■ **ABOUT THIS TASK**
Quote the entries below from the line with "E_ads -0.9 eV" through the line with "PbPt2Y2Sm3(001) slab, P-42m, -, ML-RPBE, E_ads(C)", both ends included, and only those lines.

■ **DATA TO PROCESS**

Values estimated by a neural network for possibly hypothetical materials

We ran ML-r2SCAN+rVV10 with HSE06 band edges on a Co(0001)/KBr(001) (rock salt type) stack and found that its Ec − EF at the interface is 2.26 eV.
When a Rh(001)/KTaO₃(110) (cubic perovskite type) stack is calculated with ML-r2SCAN+rVV10 with HSE06 band edges, the Ec − EF at the interface is 0.15 eV.
When Cu3Au(111) on HfO2(111) (baddeleyite structure) is calculated with ML-r2SCAN+rVV10 with HSE06 band edges, the Ec − EF at the interface is 1.92 eV.
When a Ni(001)/LaAlO₃(101̄4) (rhombohedral perovskite type) stack is calculated with ML-r2SCAN+rVV10 with HSE06 band edges, the Ec − EF at the interface is 1.62 eV.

Crystal, Space group, System, Functional, Result
TiFe3C, Pm-3m, (100) surface, ML-RPBE, E_ads(S) from RPBE -2.8 eV
SnCo2Hf2Te(001) slab, P-4m2, -, an ML model of the study of adsorption in HSE06+D4 (starting from r2SCAN+rVV10's structures), CO adsorption energy (HSE06+D4) -2.7 eV
Sn4Pd2La(101) slab, Fmm2, -, ML-r²SCAN, E_ads of NH3 (r2SCAN) -1.0 eV
Y2Ge3Te6(0001) slab, R-3m, -, ML-RPBE, E_ads(O) from RPBE 1.8 eV
Bi2HfTm(112) slab, I4_1/amd, -, ML-RPBE, E_ads(O) from RPBE -2.2 eV
Ti3Te3S(30-31) slab, P6_3/m, -, ML-RPBE, E_ads(H) from RPBE -0.3 eV
Ru3Hg3ScEr12(110) slab, I-43m, -, "ML-BEEF-vdW, on RPBE's structures", BEEF-vdW hydrogen adsorption energy E_ads -0.9 eV
Hf2CuSb3, P-4m2, (110) surface, ML-r²SCAN, E_ads of CO (r2SCAN) -1.5 eV
TlAg5Y6(201) slab, Cmmm, -, ML-RPBE, OH adsorption energy (RPBE) -2.1 eV
PbPt2Y2Sm3(001) slab, P-42m, -, ML-RPBE, E_ads(C) from RPBE 2.0 eV
Mg2Al, I4/mmm, (110) surface, ML-RPBE, E_ads(C) from RPBE 2.8 eV
Bi2Ni2Nd(113) slab, P4/nmm, -, ML-RPBE, E_ads(H) from RPBE -0.3 eV
Mn3VC2Pb2(0001) slab, P3m1, -, an ML model of the study of adsorption in HSE06+D4 (starting from r2SCAN's structures), HSE06-D4 E_ad of N -0.2 eV
Ge3Se4(01-12) slab, R-3m, -, an ML model of the study of adsorption in HSE06 (starting from r2SCAN's structures), HSE06 adsorption energy of S 0.4 eV
GaAlP2, R3m, (0001) surface, an ML model of the study of adsorption in HSE06+D4 (starting from r2SCAN+rVV10's structures), HSE06-D4 E_ad of O 0.4 eV
Ti3La2O8I2(100) slab, Pbcn, -, ML-r²SCAN, H adsorption energy (r2SCAN) 0.5 eV
Al3Sc4Zr3N2(001) slab, I4/mmm, -, ML-r²SCAN, O adsorption energy (r2SCAN) -2.3 eV
Y2N(001) slab, P4_2/mnm, -, ML-r²SCAN, Cl adsorption energy (r2SCAN) -3.7 eV
CaIrO3, Pnma, (010) surface, an ML model of the study of adsorption in HSE06 (starting from r2SCAN's structures), HSE06 adsorption energy of Cl -0.8 eV
SiOs5, Cmmm, (100) surface, an ML model of the study of adsorption in HSE06 (starting from r2SCAN+rVV10's structures), HSE06 adsorption energy of O -0.2 eV
ZrYSb(110) slab, I4/mmm, -, ML-r²SCAN, O adsorption energy (r2SCAN) -3.4 eV
NiLu2O4(041) slab, Pbam, -, ML-RPBE, E_ads(O) from RPBE 1.6 eV
LaSn, Cmcm, (010) surface, ML-RPBE, E_ads(O) from RPBE -1.6 eV
CdZrO3, R-3, (0001) surface, an ML model of the study of adsorption in HSE06 (starting from r2SCAN's structures), HSE06 adsorption energy of F 2.4 eV
Sr2DyTaO6, P21/c, (20-1) surface, ML-RPBE, E_ads(O) from RPBE 1.8 eV
Ga4GeAs3(211) slab, I-42m, -, ML-RPBE, CH3 adsorption energy (RPBE) 0.4 eV
Zr2N2Se(0001) slab, P-3m1, -, ML-r²SCAN, O adsorption energy (r2SCAN) 1.4 eV
ScO(IO3), Pnma, (100) surface, an ML model of the study of adsorption in HSE06+D4 (starting from r2SCAN's structures), HSE06-D4 E_ad of H 0.1 eV
Ca5Th5Al3V2H10, P21/c, (10-1) surface, an ML model of the study of adsorption in HSE06+D4 (starting from r2SCAN's structures), HSE06-D4 E_ad of O -2.8 eV
Ba4SbN(110) slab, C2/c, -, ML-RPBE, E_ads(N) from RPBE -0.2 eV
V2FeSe4(001) slab, C2/m, -, "ML-BEEF-vdW, on RPBE's structures", BEEF-vdW nitrogen adsorption energy E_ads 1.0 eV
ZnLiSbO4(101) slab, Imma, -, ML-RPBE, E_ads(Cl) from RPBE 0.2 eV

Neural-network predictions for known or invented materials (not simulated directly)

Crystal	Method	Remark	Barrier height for holes going from the first layer to the second layer [eV]
In$_{x}$Al$_{1-x}$As (x = 0.75)/In$_{0.125}$Al$_{0.75}$Ga$_{0.125}$As$_{0.5}$Sb$_{0.5}$ interface, strained to Ga$_{0.75}$Al$_{0.25}$As (001)	ML-HSE06 + SOC	this method failed a lab check	-0.25
In0.625Al0.1875Ga0.1875As/In0.5625Al0.4375P on InP(001)	ML-HSE06 + SOC	this method failed a lab check	0.45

compound  symmetry  method  shear elastic modulus [GPa]
Sr4Y2In9PO23  P2/c  ML-r²SCAN  51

Values estimated by a neural network for materials that may not exist

ML-r2SCAN+rVV10 gives monoclinic Li1 Na1 Se2 Sn1 (space group C2/m, #12) a predicted fundamental gap including spin–orbit effects of 1.31 eV.
ML-r2SCAN+rVV10 predicts that triclinic O8 Se1 Te3 (space group P1̄, #2) has a predicted fundamental gap including spin–orbit effects of 3.14 eV.
ML-r2SCAN predicts that tetragonal Co2 Cu3 Pt7 Y3 (space group P4mm, #99) has a predicted fundamental gap including spin–orbit effects of 0.00 eV.
ML-HSE06 gives trigonal Br6 Cd1 Cs1 In1 (space group P312, #149) a predicted fundamental gap including spin–orbit effects of 3.83 eV.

# Machine-learning estimates for materials that may not exist

Pm-3m Sr3BiN(100) on P21 HfZrO4(001) [ferroelectric hafnia (100)] by ML-r2SCAN+rVV10 with HSE06 band edges -> valence offset (film less substrate) 4.21 eV
film of trigonal Te(10-10) on rhombohedral RbLaO2(0001) by ML-r2SCAN+rVV10 with HSE06 band edges -> valence offset (film less substrate) 0.35 eV
film of spinel MgSc2S4(110) on cubic Mg3NF3(100) by ML-r2SCAN+rVV10 with HSE06 band edges -> valence offset (film less substrate) 0.38 eV
film of HfO2(010) [Pbca] on sulvanite-type Cu3VSe4(110) by ML-r2SCAN+rVV10 with HSE06 band edges -> valence offset (film less substrate) -3.20 eV
Fm-3m NaCl(110) on Pm-3m BaSnO3(100) by ML-r2SCAN+rVV10 with HSE06 band edges -> valence offset (film less substrate) -0.47 eV
film of monoclinic InTaO4(110) on monoclinic AlNbO4(001) by ML-r2SCAN+rVV10 with HSE06 band edges -> valence offset (film less substrate) 0.02 eV
P63/mmc YCuO2(10-10) on I4/mmm Ba2ZrS4(001) by ML-r2SCAN+rVV10 with HSE06 band edges -> valence offset (film less substrate) -0.24 eV
film of orthorhombic MoO3(100) on cubic ZnSe(110) by ML-r2SCAN+rVV10 with HSE06 band edges -> valence offset (film less substrate) -2.81 eV
film of hexagonal MoTe2(0001) on rhombohedral Ba3W2O9(01-12) by ML-r2SCAN+rVV10 with HSE06 band edges -> valence offset (film less substrate) 2.31 eV
I-42d CaGeN2(100) on P-3m1 TiS2(0001) by ML-r2SCAN+rVV10 with HSE06 band edges -> valence offset (film less substrate) -1.07 eV
P42/mnm ZnF2(100) on Pm-3m Ca3PN(110) by ML-r2SCAN+rVV10 with HSE06 band edges -> valence offset (film less substrate) -5.47 eV
film of tetragonal HfO2(101) on tetragonal Cu2HgSiTe4(103) by ML-r2SCAN+rVV10 with HSE06 band edges -> valence offset (film less substrate) -3.74 eV
film of cubic SnTe(110) on cubic AgCl(100) by ML-r2SCAN+rVV10 with HSE06 band edges -> valence offset (film less substrate) 1.53 eV
film of chalcopyrite AgInTe2(110) on tetragonal SnO2(110), coincidence cell 3 by ML-r2SCAN+rVV10 with HSE06 band edges -> valence offset (film less substrate) 2.88 eV
film of orthorhombic Zn2SnO4(001) [spinel (100)] on cuprite Cu2O(111) by ML-r2SCAN+rVV10 with HSE06 band edges -> valence offset (film less substrate) -1.59 eV
film of cubic Si(110) on Ruddlesden-Popper Ba2ZrS4(001) by ML-r2SCAN+rVV10 with HSE06 band edges -> valence offset (film less substrate) 1.61 eV
film of antifluorite K2Te(111) on cubic LiBr(100) by ML-r2SCAN+rVV10 with HSE06 band edges -> valence offset (film less substrate) 2.83 eV
film of orthorhombic LaInO3(001) on cubic NbRuSb(110) by ML-r2SCAN+rVV10 with HSE06 band edges -> valence offset (film less substrate) -2.82 eV
film of triclinic HfZrO4(101) [baddeleyite (-101)] on BGaAs2(100) [P-4m2] [zincblende (110)] by ML-r2SCAN+rVV10 with HSE06 band edges -> valence offset (film less substrate) -3.74 eV
R-3m NaLuS2(10-11) on I4/mmm Ca4P2O(001) by ML-r2SCAN+rVV10 with HSE06 band edges -> valence offset (film less substrate) -1.66 eV
film of tetragonal CuGaS2(110) on tetragonal SnO(001) by ML-r2SCAN+rVV10 with HSE06 band edges -> valence offset (film less substrate) -0.56 eV
film of zinc-blende BeTe(110) on tetragonal CuGaSe2(101), coincidence cell 2 by ML-r2SCAN+rVV10 with HSE06 band edges -> valence offset (film less substrate) 0.05 eV
film of pyrite-type PtAs2(100) on cubic NaF(100) by ML-r2SCAN+rVV10 with HSE06 band edges -> valence offset (film less substrate) 3.06 eV
I-4 ZnGa2Te4(100) on P63/mmc GaSe(0001) by ML-r2SCAN+rVV10 with HSE06 band edges -> valence offset (film less substrate) -0.42 eV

## monolayer α-In2Se3 (tetrahedral In down) on Ti3C2Cl2
ML-r2SCAN+rVV10 with HSE06 band edges results
remark: this method failed a lab check
n-SBH: 0.59 eV

## CoAl(110)/Zr-terminated CaZrO$_{3}$(010) (orthorhombic perovskite type) stack
ML-r2SCAN+rVV10 with HSE06 band edges results
n-SBH: 2.20 eV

# Machine-learning estimates for possibly hypothetical materials

ML-r2SCAN predicts that Ta5Si3 in contact with ZnS (001) has an interface energy of 1.29 J/m². ML-r2SCAN gives TiNi3 in contact with Si (111) an interface energy of 0.32 J/m². ML-r2SCAN predicts that TiCr2 in contact with F-terminated diamond (100) has an interface energy of -1.66 J/m². ML-r2SCAN predicts that Ti2N on 3C-SiC(001) has an interface energy of 1.66 J/m². ML-r2SCAN gives Ti5Ge3 on InGaAs2(001) an interface energy of 0.27 J/m². ML-r2SCAN predicts that Cr3Si in contact with AlGaAs2 (110) has an interface energy of 2.14 J/m². ML-r2SCAN gives PtAl2 in contact with Si (100), with interfacial In an interface energy of 1.08 J/m². ML-r2SCAN predicts that PdSn4 in contact with InP (100) has an interface energy of 0.59 J/m². ML-r2SCAN gives VPd3 in contact with ZnSe (001) an interface energy of 0.81 J/m². ML-r2SCAN gives Sc5Sn3 in contact with diamond (100) an interface energy of 3.17 J/m². ML-r2SCAN predicts that NbIr in contact with ZnTe (110) has an interface energy of 1.18 J/m². ML-r2SCAN predicts that TaSn2 in contact with GaSb (100) has an interface energy of 0.84 J/m². ML-r2SCAN gives EuSi2 in contact with AlSb (001) an interface energy of 0.12 J/m². ML-r2SCAN gives YC2 on ZnS(001) an interface energy of -1.04 J/m². ML-r2SCAN predicts that Hf5Sn3 in contact with Si (111), with interfacial Ir has an interface energy of -0.24 J/m². ML-r2SCAN predicts that VIr on Si(001), with segregated Y has an interface energy of 0.11 J/m². ML-r2SCAN gives Ni2In3 in contact with In2AsP (110) an interface energy of 0.83 J/m². ML-r2SCAN predicts that Cr3Si in contact with diamond (111) has an interface energy of 4.04 J/m². ML-r2SCAN gives ZrVSi in contact with Ge (111) an interface energy of 0.38 J/m². ML-r2SCAN gives Zr2Ga in contact with β-Ga2O3 (-201) an interface energy of -3.05 J/m². ML-r2SCAN gives Sc5Si3 in contact with c-BN (110) an interface energy of 2.52 J/m². ML-r2SCAN predicts that YGe on CdZnTe2(001) has an interface energy of -0.31 J/m². ML-r2SCAN gives V3Ge in contact with AlN (000-1) an interface energy of 2.39 J/m². ML-r2SCAN gives Y5Si3 in contact with BAs (001) an interface energy of -0.39 J/m². ML-r2SCAN predicts that Ni2Si on ZnO(10-10) has an interface energy of 1.23 J/m². ML-r2SCAN gives Zr5Si3 in contact with diamond (100) an interface energy of 3.67 J/m². ML-r2SCAN gives ZrBi in contact with GaSb (100) an interface energy of 0.30 J/m². ML-r2SCAN predicts that WIr3 in contact with Ge (110) has an interface energy of 1.08 J/m². ML-r2SCAN gives ErPt2 in contact with Ge (100) an interface energy of 0.39 J/m². ML-r2SCAN gives TaPt3 in contact with BeTe (001) an interface energy of 1.21 J/m². ML-r2SCAN gives ErZn12 on ZnO(000-1) an interface energy of -0.24 J/m². ML-r2SCAN gives SrGe in contact with In2AsP (001) an interface energy of -0.47 J/m².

| compound | symmetry | system | method | E_vac − E_VBM [eV] |
|---|---|---|---|---|
| SnCd₂GeO₄ | I-42m | (102) surface plane | ML-r²SCAN | 4.9 |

■ **TASK SOLUTION**
Ru3Hg3ScEr12(110) slab, I-43m, -, "ML-BEEF-vdW, on RPBE's structures", BEEF-vdW hydrogen adsorption energy E_ads -0.9 eV
Hf2CuSb3, P-4m2, (110) surface, ML-r²SCAN, E_ads of CO (r2SCAN) -1.5 eV
TlAg5Y6(201) slab, Cmmm, -, ML-RPBE, OH adsorption energy (RPBE) -2.1 eV
PbPt2Y2Sm3(001) slab, P-42m, -, ML-RPBE, E_ads(C) from RPBE 2.0 eV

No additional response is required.